## Work instruction
Everything from the line holding "platinum(IV) sulfide in" through the last line below must be repeated exactly, and nothing else.

## Data to process
══════════
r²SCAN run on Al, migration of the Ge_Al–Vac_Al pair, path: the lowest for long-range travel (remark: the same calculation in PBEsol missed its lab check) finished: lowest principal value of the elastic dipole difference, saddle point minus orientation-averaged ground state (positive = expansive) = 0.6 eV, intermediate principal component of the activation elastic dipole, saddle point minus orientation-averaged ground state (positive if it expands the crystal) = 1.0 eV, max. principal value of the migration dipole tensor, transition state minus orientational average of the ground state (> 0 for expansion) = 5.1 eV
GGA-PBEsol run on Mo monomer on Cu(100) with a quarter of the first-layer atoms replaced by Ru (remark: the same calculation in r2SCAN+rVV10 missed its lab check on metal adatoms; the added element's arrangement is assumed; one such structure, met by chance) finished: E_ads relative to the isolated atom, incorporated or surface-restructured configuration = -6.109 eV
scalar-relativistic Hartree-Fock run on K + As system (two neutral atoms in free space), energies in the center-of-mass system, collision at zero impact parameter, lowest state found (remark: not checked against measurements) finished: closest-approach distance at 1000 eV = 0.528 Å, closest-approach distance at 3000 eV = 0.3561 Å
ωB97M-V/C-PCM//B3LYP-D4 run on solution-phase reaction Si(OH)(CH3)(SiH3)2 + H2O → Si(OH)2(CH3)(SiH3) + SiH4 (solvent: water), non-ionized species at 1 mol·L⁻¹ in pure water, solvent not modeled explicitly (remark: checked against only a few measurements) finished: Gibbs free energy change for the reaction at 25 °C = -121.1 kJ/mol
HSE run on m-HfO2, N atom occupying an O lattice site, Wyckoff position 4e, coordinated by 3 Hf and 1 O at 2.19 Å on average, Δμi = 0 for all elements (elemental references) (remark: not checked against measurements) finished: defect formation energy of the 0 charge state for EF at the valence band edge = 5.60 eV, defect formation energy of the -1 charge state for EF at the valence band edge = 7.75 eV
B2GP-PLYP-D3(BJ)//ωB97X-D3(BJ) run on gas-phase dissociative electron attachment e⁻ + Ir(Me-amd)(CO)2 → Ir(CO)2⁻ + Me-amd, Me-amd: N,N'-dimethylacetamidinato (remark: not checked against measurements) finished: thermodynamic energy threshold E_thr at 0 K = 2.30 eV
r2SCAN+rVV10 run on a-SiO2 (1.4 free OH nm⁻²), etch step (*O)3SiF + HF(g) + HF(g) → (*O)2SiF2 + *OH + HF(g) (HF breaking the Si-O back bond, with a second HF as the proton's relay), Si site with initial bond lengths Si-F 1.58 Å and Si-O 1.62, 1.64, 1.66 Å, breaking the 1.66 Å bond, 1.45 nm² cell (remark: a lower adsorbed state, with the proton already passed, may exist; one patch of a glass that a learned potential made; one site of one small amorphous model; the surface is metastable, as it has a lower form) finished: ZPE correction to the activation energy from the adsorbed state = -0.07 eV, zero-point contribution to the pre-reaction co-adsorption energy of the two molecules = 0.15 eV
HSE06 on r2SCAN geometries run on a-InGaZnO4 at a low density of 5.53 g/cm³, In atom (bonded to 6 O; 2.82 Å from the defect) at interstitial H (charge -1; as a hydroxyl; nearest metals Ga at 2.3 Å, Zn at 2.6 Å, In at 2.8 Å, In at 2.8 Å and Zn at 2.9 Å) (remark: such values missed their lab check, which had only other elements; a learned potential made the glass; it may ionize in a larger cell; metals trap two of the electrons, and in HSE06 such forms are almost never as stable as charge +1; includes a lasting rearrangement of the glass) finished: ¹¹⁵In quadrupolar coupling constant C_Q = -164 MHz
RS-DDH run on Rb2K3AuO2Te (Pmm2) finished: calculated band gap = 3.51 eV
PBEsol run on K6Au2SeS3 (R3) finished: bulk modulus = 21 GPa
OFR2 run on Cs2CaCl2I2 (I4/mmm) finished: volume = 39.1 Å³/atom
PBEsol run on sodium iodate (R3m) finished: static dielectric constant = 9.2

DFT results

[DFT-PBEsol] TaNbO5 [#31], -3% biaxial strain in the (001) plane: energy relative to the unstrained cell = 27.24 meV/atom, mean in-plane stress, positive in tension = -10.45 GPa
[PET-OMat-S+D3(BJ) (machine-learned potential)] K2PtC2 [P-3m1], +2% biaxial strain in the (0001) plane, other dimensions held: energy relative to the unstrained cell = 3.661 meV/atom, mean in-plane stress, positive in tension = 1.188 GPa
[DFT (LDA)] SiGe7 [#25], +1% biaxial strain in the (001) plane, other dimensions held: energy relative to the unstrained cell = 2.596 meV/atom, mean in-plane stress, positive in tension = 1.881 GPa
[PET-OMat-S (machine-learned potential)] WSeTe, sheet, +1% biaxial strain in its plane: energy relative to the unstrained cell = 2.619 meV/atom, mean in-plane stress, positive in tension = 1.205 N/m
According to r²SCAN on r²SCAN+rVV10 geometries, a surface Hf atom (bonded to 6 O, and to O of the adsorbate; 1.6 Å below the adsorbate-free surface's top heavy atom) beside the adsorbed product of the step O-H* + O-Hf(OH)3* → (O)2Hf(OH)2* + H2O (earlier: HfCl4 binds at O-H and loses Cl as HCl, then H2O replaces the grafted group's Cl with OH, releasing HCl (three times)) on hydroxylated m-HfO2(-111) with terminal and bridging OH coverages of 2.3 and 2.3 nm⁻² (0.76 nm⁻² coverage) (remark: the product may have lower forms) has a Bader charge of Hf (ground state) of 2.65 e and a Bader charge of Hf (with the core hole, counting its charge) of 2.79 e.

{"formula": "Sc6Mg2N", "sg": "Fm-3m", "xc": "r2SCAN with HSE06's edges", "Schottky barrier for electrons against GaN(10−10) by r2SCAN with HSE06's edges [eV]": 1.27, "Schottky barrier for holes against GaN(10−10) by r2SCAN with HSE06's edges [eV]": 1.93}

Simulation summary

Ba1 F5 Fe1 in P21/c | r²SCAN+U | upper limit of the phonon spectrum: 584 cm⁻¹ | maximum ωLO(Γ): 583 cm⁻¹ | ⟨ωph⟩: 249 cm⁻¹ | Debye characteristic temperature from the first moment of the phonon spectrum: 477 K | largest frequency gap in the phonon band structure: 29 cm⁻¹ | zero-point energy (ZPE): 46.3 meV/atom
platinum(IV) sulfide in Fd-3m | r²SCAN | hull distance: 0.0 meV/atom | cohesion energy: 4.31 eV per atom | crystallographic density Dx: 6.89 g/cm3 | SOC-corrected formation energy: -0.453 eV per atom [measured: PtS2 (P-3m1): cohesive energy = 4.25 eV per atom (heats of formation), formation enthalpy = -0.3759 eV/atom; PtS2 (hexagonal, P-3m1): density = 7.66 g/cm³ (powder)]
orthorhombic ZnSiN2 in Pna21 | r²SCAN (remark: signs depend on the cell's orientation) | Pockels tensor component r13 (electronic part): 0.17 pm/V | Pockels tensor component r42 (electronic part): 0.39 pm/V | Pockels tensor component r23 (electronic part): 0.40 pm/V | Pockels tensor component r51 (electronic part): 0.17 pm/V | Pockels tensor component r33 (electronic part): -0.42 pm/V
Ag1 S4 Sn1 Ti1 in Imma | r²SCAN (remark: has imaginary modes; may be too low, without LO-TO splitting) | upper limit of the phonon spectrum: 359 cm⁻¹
══════════
## Exercise result
platinum(IV) sulfide in Fd-3m | r²SCAN | hull distance: 0.0 meV/atom | cohesion energy: 4.31 eV per atom | crystallographic density Dx: 6.89 g/cm3 | SOC-corrected formation energy: -0.453 eV per atom [measured: PtS2 (P-3m1): cohesive energy = 4.25 eV per atom (heats of formation), formation enthalpy = -0.3759 eV/atom; PtS2 (hexagonal, P-3m1): density = 7.66 g/cm³ (powder)]
orthorhombic ZnSiN2 in Pna21 | r²SCAN (remark: signs depend on the cell's orientation) | Pockels tensor component r13 (electronic part): 0.17 pm/V | Pockels tensor component r42 (electronic part): 0.39 pm/V | Pockels tensor component r23 (electronic part): 0.40 pm/V | Pockels tensor component r51 (electronic part): 0.17 pm/V | Pockels tensor component r33 (electronic part): -0.42 pm/V
Ag1 S4 Sn1 Ti1 in Imma | r²SCAN (remark: has imaginary modes; may be too low, without LO-TO splitting) | upper limit of the phonon spectrum: 359 cm⁻¹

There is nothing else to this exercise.